Your assignment
Starting at the line that contains "A: The distance" and ending at the line that contains "A: The change in the cation's", the lines below are to be given again exactly, with nothing added.

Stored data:
▬▬▬▬▬▬▬▬▬▬

Q: What does HSE06-D3//r2SCAN+rVV10 give for XeF2 adsorbed on amorphous HfO2 with 6.7 OH per nm² (coverage 0.84 per nm², intact) (remark: not checked against measurements; one small patch, and a learned potential made the glass; at best metastable, as a reacted form is lower in r2SCAN+rVV10)?
A: The adsorption energy (negative if bound) is -0.65 eV.

Q: What does ωB97M-V//ωB97X-D3(BJ) give for the gas-phase dissociative ionization e⁻ + RhF(OH) → Rh(OH) + F⁺ + 2 e⁻ (remark: not checked against measurements)?
A: The thermochemical threshold energy at 0 K is 21.74 eV.

Q: What does hybrid DFT (HSE06) give for the N_O defect in amorphous InGaZnO₄ (fourfold-coordinated O site, originally 1.86 Å from Ga, 2.17 Å from In, 2.18 and 2.19 Å from two Zn, Fermi level at the bottom of the conduction band, ½N₂ and ½O₂ as references) (remark: a learned potential made the glass; not checked against measurements, and a related check on crystals missed; one site in one model)?
A: The formation energy (charge +1) is 4.85 eV and the formation energy (charge -1) is 3.77 eV.

Task: estimate the PBE0-D3(BJ)//ωB97X-D3(BJ) result for the gas-phase dissociative electron attachment e⁻ + IrO2 → IrO⁻ + O (remark: not checked against measurements).
Answer: thermochemical threshold energy at 0 K 3.31 eV

Q: What does hybrid DFT (HSE06) give for a chlorine-on-nitrogen substitution (Cl_N) in wurtzite aluminum nitride (space group P6₃mc, no. 186) (ground-state configuration in each charge state) (remark: not checked against measurements)?
A: The transition level above valence band (+1/0) is 5.09 eV, the pressure coefficient of the transition level's height above the valence band (+1/0) is -8 meV/GPa and the pressure coefficient of the transition level's depth below the conduction band (+1/0) is 51 meV/GPa.

Q: What does HSE06-D3(BJ)//r2SCAN+rVV10 give for the reaction Cu* + 2 Cl* + 2 HI(g) → Cu vacancy + CuI2(g) + 2 HCl(g) at a top Cu atom (originally bonded to 4 Cl) on CuCl₂(001) surface (1.67 nm^2 surface supercell) (remark: r2SCAN+rVV10 missed its lab check on which materials etch; a lower magnetic state may exist; its electronic state is in doubt)?
A: The overall reaction energy per atom removed is 2.86 eV.

Task: estimate the optB88-vdW//rev-vdW-DF2 result for the elementary step Mo(C₂H₅)Cl₃* + * → Mo(C₂H₄)Cl₃* + H* on Mo(110) (remark: the same calculation in rev-vdW-DF2 missed its lab check; a bond is so stretched that an adsorbate may be little more than its pieces).
Answer: activation barrier from the adsorbed reactant 0.68 eV

Q: What does r2SCAN-D4//PBE0-D3(BJ) give for the gas-phase reaction Ba(NEtMe)2 → BaH(NEtMe) + MeN=CHMe (remark: not checked against measurements)?
A: The reaction enthalpy at 298 K is 155.8 kJ/mol.

Q: What does r2SCAN+rVV10 give for the etch step (*Si)2Si(OH)2 + H2O(g) → (*Si)Si(OH)3 + *SiH (H2O breaking the Si-Si back bond; once the site has reacted with 1 H2O) on H-terminated Si(111) (one H per surface Si atom) (supercell cross-section 1.15 nm²)?
A: The change in the cell's outward dipole (at the transition state, from the surface before the step) is -0.10 e Å, the Hirshfeld charge of the reacting O atom (at the transition state) is -0.12 e, the Hirshfeld charge of the reacting H atom (at the transition state) is 0.09 e and the change in the cell's outward dipole (with the products adsorbed, from the surface before the step) is -0.05 e Å.

Task: estimate the DFT (r2SCAN) result for an O atom (bonded to 3 In and 1 Ga; 3.95 Å from the defect) at an O vacancy holding one H (charge -1; as H on metal; the missing O was bonded to 2 In and 2 Zn; nearest metals In at 1.3 Å, In at 1.7 Å, In at 2.8 Å, Zn at 3.8 Å and Ga at 3.8 Å) in amorphous In-Ga-Zn oxide (In:Ga:Zn = 3:1:2) (remark: such values missed their lab check; a learned potential made the glass; metals trap two of the electrons, and in HSE06 such forms are almost never as stable as charge +1).
Answer: quadrupole coupling C_Q of ¹⁷O -2.02 MHz and field-gradient asymmetry η 0.84

Task: estimate the HISS result for an interstitial rhodium atom (Rhᵢ) in wurtzite gallium nitride (space group P6₃mc, no. 186) (total magnetic moment 1 μB for q = 0 and 0 μB for q = -1, metastable configuration at q = 0) (remark: such barriers missed their lab check, and real ones can be far lower).
Answer: classical capture barrier from the configuration-coordinate curves (electron capture at charge 0) 0.01 eV, Marcus capture barrier (electron capture at charge 0) 0.02 eV and Marcus capture barrier (hole capture at charge -1) 1.69 eV

Q: What does LAK ΔSCF on r2SCAN geometries give for a Ga atom (neighbours O at 1.79, 1.81, 1.87 and 1.88 Å; nearest metal Ga at 2.94 Å; 2.78 Å from the defect) at interstitial H (charge +1; as a hydroxyl; nearest metals Zn at 2.5 Å, Zn at 2.5 Å, In at 2.5 Å, Ga at 2.8 Å and Ga at 2.8 Å) in amorphous InGaZnO_x (In/Ga/Zn molar ratio 4/2/3) (remark: not checked against measurements; a learned potential made the glass; without the cell's charged background, about 0.2 eV higher per unit of positive charge)?
A: The core-level Ga 2p binding-energy shift (relative to its element's mean in the defect-free film) is 0.06 eV.

Q: What does LC-ωPBE + transition-state theory with a kT/h prefactor give for an interfacial Si dangling bond with two Si and one O neighbours at SiO₂ on Si₀.₇₅Ge₀.₂₅(001) coherently strained to Si (0.7 Å into the Si0.75Ge0.25 from interface 2, total charge 0, reaction: Si• + H2 → Si-H + H) (remark: one path at one site in one model; the released atom ends up bonded, not free; the same calculation in HSE06 missed its lab check)?
A: The log10 of the zero-point-corrected forward rate per second (at 125 °C) is 4.9, the log10 of the zero-point-corrected forward rate per second (at 400 °C) is 8.4, the log10 of the zero-point-corrected reverse rate per second (at 125 °C) is 5.6 and the log10 of the zero-point-corrected reverse rate per second (at 400 °C) is 8.8.

Task: estimate the DFT (r2SCAN) result for interstitial Ir in a-SiCN:H with 39 at.% H (charge state +2, ground-state site in each structural model, averaged over models) (remark: the glass is a bond-switching model).
Answer: Bader charge of Ir -0.12 e and net spin moment 1 μB

Q: What does LDA on rescaled PBEsol geometries give for the B step (close-packed, with a triangular microfacet) on the (111) surface of Cu (space group Fm-3m) (unreconstructed, one layer high, from the vicinal (221) surface with terraces 7.3 Å wide) (remark: such dipoles came out smaller than the few measured ones)?
A: The step dipole moment per period (positive if it lowers the work function) is 0.140 D.

Task: estimate the ωB97M-V/C-PCM//B3LYP-D4 result for the aqueous oxidation of the Ge-H bond of Ge(GeH3)2F-H (a cluster model of germanium) by H2O2 (3 further explicit waters, etchant at 1 mol/L, multistep oxidation) (remark: this method missed its lab check; probably too high, as this functional overestimates saddles with a long O-O bond).
Answer: Gibbs energy of the second transition state relative to the separated reactants (H-O forms, Ge-H breaks and O-O breaks, 25 °C) 153.2 kJ/mol

Task: estimate the r2SCAN+rVV10 result for an unsupported (011) nanosheet comprising 7 cationic layers of antipolar Pbca-ZrO₂ (indexed with a = 10.1 Å, b = 5.3 Å, c = 5.1 Å, no adsorbates) (remark: not checked against measurements; the k-mesh can miss a band edge).
Answer: ionisation energy (mean of both faces) 6.67 eV, electron affinity (mean of both faces) 2.50 eV and calculated band gap (counting any surface states) 4.17 eV

Q: What does DFT (r2SCAN) give for interstitial Co in anatase TiO2 (space group I41/amd) (remark: a lower state may be missing)?
A: The unpaired electrons (charge +3) is 2, the unpaired electrons (charge +2) is 3, the unpaired electrons (charge +1) is 2, the local moment on the Co atom (charge +3, in its PAW sphere) is 1.69 μB, the local moment on the Co atom (charge +2, in its PAW sphere) is 2.56 μB and the local moment on the Co atom (charge +1, in its PAW sphere) is 2.09 μB.

Task: estimate the r2SCAN on r2SCAN+rVV10 geometries result for a surface Ge atom (bonded to H and 3 Ge; level with the surface's top heavy atom; one of 9 alike) of H-terminated Ge(111) (one H per top-layer Ge atom).
Answer: Bader charge of Ge (ground state) 0.29 e and Bader charge of Ge (with the core hole, counting its charge) 0.00 e

Q: What does r2SCAN+rVV10 give for a short-circuited Cr(001)/BaTiO₃(001)/Cr(001) capacitor with a tetragonal P4mm film (16 cation planes thick, ending in TiO2 below and BaO above, bcc Cr strained to fit the film, single domain, polarized away from the top interface, at the interface that the polarization points toward) (remark: not checked against measurements; an interface reacted)?
A: The distance from the film's outermost cations to the electrode's first plane is 1.80 Å, the buckling of the electrode's first plane is 0.00 Å, the Bader charge of the nearer half of the electrode is 2.90 e/nm², the mean Bader charge of the film's outermost O is -1.27 e and the greatest height of the film's O beyond its outermost cations is -0.08 Å.

Q: What does ωB97M-V//ωB97X-D3(BJ) give for gaseous Ir(iPr-amd)(CO) (name: carbonyl(N,N'-diisopropylacetamidinato)iridium)?
A: The change in the cation's energy on relaxing from the neutral's geometry is -0.31 eV and the change in the anion's energy on relaxing from the neutral's geometry is -0.39 eV.

Q: What does scalar-relativistic r2SCAN give for a two-atom system of uncharged H and Mg in free space (energetically most favorable electronic state identified)?
A: The highest occupied orbital energy (0.25 Å apart) is -3.57 eV, the highest occupied orbital energy (0.3 Å apart) is -3.52 eV, the highest occupied orbital energy (0.35 Å apart) is -3.49 eV, the highest occupied orbital energy (0.4 Å apart) is -3.47 eV, the highest occupied orbital energy (0.45 Å apart) is -3.46 eV and the highest occupied orbital energy (0.5 Å apart) is -3.46 eV.

Q: What does transition-state theory on RPBE with r2SCAN+rVV10's prefactor give for a single Ir adatom at an A step (with a square microfacet), with Ti in every second site of its edge, of Ir(111) (remark: the same calculation in r2SCAN+rVV10 missed its lab check on barriers; the added element's arrangement is assumed)?
A: The rate per path of hopping along the step's foot (25 °C) is 4.9e-10 s⁻¹, the rate per path of hopping along the step's foot (100 °C) is 1.3e-05 s⁻¹, the rate per path of hopping along the step's foot (250 °C) is 1.4 s⁻¹ and the rate per path of hopping along the step's foot (400 °C) is 880 s⁻¹.

Task: estimate the transition-state theory on ωB97M-V//r2SCAN+rVV10 result for the reaction O-GaEt2* + H2O → O-GaEt(OH)* + C2H6 (co-reactant's ligand exchange; following O-H* + GaEt3 → O-GaEt2* + C2H6; the grafted Ga is bonded to one O and one OH of the surface) on α-cristobalite SiO₂(101) surface with a single-silanol density of 4.9 nm⁻² (periodic surface cell, 1.63 nm²) (remark: r2SCAN+rVV10 missed its lab check on barriers).
Answer: log10 of the rate constant of crossing the barrier in s⁻¹ (from the adsorbed state, 300 °C) 0.8 and log10 of the rate constant of crossing the barrier in s⁻¹ (from the adsorbed state, 400 °C) 2.4

Q: What does LAK on r2SCAN geometries give for an O atom (bonded to 2 Ga and 1 Zn; 3.11 Å from the defect) at an O vacancy (charge 0; the missing O was bonded to 2 Ga and 1 Zn; nearest metals Ga at 1.5 Å, Ga at 1.8 Å, Ga at 3.2 Å, Zn at 3.3 Å and Zn at 3.4 Å) in amorphous InGaZnO_x (In/Ga/Zn molar ratio 1/1/2) (remark: such values missed their lab check; a learned potential made the glass; includes a lasting rearrangement of the glass)?
A: The quadrupole coupling C_Q of ¹⁷O is 4.12 MHz.

Task: estimate the DLPNO-CCSD(T)/CBS//B3LYP-D4 plus ωB97M-V/SMD solvation result for the bond-cleaving attack of HF, accompanied by HCl, on the Si–N bond of the Si3N4 cluster model Si(OH)₃-NH₂ in water (associative reaction path, 1 M etchant as a preformed complex, 3 added explicit waters) (remark: this method missed its lab check).
Answer: Gibbs energy of the reactant complex relative to the separated reactants (25 °C) -32.8 kJ/mol, Gibbs energy of the first transition state relative to the separated reactants (Si-F forms and H transfer, 25 °C) -13.2 kJ/mol, Gibbs energy of the intermediate relative to the separated reactants (adduct, 25 °C) -58.7 kJ/mol, Gibbs energy of the second transition state relative to the separated reactants (Si-N breaks, 25 °C) -45.1 kJ/mol and Gibbs energy of the product complex relative to the separated reactants (25 °C) -125.8 kJ/mol

Q: What does r2SCAN+rVV10 give for tetragonal (P42/nmc) HfO2 with Dy on 6.25% of the cation sites and compensating vacancies on 1.56% of the O sites (stress-free, one quasi-random Hf30Dy2O63 cell) (remark: this method missed its lab check; linear only in small fields)?
A: The mean static permittivity (at fixed strain) is 60.0, the lowest principal static permittivity (at fixed strain) is 20.1, the middle principal static permittivity (at fixed strain) is 72.8 and the highest principal static permittivity (at fixed strain) is 86.9.

Task: estimate the rev-vdW-DF2 result for CH₂C(CH)N(ads) → CHC(CH)N(ads) + H(ads) on Si-terminated CoSi₂(111) (remark: this method missed its lab check).
Answer: activation barrier from the adsorbed reactant 1.05 eV

Q: What does r2SCAN+rVV10 give for an m-Hf₀.₅Zr₀.₅O₂ (110) slab in vacuum (P21/c, 8 cation layers) (alternating Hf/Zr layers, coverage of 1 H₂O per 38 Å² surface cell on each side) (remark: not checked against measurements; sensitive to the arrangement of H)?
A: The mean cation Bader charge in cation layer 7 (counted from the face with the higher vacuum level) is 2.66 e and the mean cation Bader charge in cation layer 8 (counted from the face with the higher vacuum level) is 2.62 e.

Q: What does HISS give for nitrogen substituting for oxygen in amorphous indium zinc oxide with In:Zn = 5:1 (on a threefold-coordinated O site with Zn (1.86, 1.98 Å) and In (2.04 Å) neighbors in the pristine host) (remark: a learned potential made the glass; not checked against measurements, and a related check on crystals missed; one site in one model)?
A: The reaction energy of filling the O vacancy (negative if favourable) (from ½N2, charge 0 when empty and -1 when filled, Fermi level at the conduction band minimum) is 2.28 eV and the reaction energy of filling the O vacancy (negative if favourable) (from ½N2, charge +2 when empty and -1 when filled, Fermi level at the conduction band minimum) is 1.08 eV.

Task: estimate the ωB97M-V/SMD//B3LYP-D4 with no outer waters result for aqueous [Bi(NH3)5(H2O)2]³⁺ (distorted pentagonal bipyramidal, singlet).
Answer: HOMO energy -10.170 eV, LUMO energy (may be a diffuse state) 0.432 eV, continuum solvation energy -1734.4 kJ/mol and dipole moment (about the center of mass) 8.57 D

Q: What does B3LYP-D4/C-PCM give for the aqueous Si(OSiH₃)₂(OH)-OSiH₃ + H₂F₃⁻ reaction (Si–O cleavage, SiO₂ cluster model) (associative attack at 1 molar etchant, with 3 more water molecules included explicitly) (remark: this method missed its lab check)?
A: The Gibbs energy rise at 25 °C (between the two points that set ωB97M-V's barrier) is 63.5 kJ/mol.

▬▬▬▬▬▬▬▬▬▬

Solution for this problem
A: The distance from the film's outermost cations to the electrode's first plane is 1.80 Å, the buckling of the electrode's first plane is 0.00 Å, the Bader charge of the nearer half of the electrode is 2.90 e/nm², the mean Bader charge of the film's outermost O is -1.27 e and the greatest height of the film's O beyond its outermost cations is -0.08 Å.

Q: What does ωB97M-V//ωB97X-D3(BJ) give for gaseous Ir(iPr-amd)(CO) (name: carbonyl(N,N'-diisopropylacetamidinato)iridium)?
A: The change in the cation's energy on relaxing from the neutral's geometry is -0.31 eV and the change in the anion's energy on relaxing from the neutral's geometry is -0.39 eV.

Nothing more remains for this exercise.